### DESCRIPTION OF THE TASK
In the entries that follow, how many lines contain "into"? Please reply with only the number.

### EXCERPTED RECORDS
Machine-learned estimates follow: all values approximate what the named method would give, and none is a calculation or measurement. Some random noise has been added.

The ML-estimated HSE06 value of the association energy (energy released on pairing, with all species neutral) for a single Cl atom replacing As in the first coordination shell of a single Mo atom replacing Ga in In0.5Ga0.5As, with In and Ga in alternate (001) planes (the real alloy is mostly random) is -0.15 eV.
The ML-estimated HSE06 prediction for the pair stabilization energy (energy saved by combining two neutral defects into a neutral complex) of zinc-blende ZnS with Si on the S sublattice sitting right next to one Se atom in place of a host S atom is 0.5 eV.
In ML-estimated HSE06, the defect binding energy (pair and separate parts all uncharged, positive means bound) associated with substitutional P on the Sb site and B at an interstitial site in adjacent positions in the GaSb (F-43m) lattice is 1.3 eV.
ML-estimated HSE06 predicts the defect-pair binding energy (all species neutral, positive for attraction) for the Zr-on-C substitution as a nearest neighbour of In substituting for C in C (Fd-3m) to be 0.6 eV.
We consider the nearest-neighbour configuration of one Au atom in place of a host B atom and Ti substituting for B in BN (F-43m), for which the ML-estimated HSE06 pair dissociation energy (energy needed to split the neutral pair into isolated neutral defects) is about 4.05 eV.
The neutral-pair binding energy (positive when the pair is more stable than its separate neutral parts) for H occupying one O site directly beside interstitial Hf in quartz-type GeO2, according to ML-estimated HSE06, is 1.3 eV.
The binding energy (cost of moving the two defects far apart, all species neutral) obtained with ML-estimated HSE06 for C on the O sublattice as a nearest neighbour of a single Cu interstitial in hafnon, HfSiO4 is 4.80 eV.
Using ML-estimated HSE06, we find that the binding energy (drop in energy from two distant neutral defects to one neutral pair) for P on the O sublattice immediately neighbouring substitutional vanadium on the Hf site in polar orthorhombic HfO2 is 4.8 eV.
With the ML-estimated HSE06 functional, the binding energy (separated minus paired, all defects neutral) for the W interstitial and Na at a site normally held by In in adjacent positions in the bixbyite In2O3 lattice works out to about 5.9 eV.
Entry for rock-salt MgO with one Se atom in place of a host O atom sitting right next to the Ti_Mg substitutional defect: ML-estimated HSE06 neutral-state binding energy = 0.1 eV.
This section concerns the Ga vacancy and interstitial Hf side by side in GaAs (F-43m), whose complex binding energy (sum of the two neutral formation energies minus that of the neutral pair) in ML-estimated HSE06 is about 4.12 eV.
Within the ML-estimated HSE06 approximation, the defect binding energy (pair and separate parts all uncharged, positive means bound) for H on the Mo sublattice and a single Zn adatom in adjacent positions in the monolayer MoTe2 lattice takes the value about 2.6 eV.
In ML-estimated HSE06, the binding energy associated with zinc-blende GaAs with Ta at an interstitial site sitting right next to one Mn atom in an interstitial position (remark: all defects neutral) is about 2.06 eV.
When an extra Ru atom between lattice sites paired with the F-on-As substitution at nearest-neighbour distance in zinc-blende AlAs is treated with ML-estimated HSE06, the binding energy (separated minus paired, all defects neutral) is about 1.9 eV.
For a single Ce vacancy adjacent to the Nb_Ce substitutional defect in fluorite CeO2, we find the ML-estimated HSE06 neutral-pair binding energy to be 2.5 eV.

==

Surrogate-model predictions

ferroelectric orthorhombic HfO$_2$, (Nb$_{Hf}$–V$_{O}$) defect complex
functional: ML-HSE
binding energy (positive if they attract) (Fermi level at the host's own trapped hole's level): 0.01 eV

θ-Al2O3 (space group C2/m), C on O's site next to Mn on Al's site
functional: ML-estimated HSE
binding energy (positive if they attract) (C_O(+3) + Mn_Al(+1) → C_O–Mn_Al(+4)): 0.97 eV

### ANSWER FOR THE TASK
2